Task: The whole of the data is to be returned without a single change.

*** Recorded information ***

Computed values

| Crystal | Space group | Functional | ΔH_f [eV per atom] |
|---|---|---|---|
| Sc₃HfAg₄ | P4/mmm | r2SCAN+SOC | -0.18 |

*** End of Recorded information ***

Solution:
Computed values

| Crystal | Space group | Functional | ΔH_f [eV per atom] |
|---|---|---|---|
| Sc₃HfAg₄ | P4/mmm | r2SCAN+SOC | -0.18 |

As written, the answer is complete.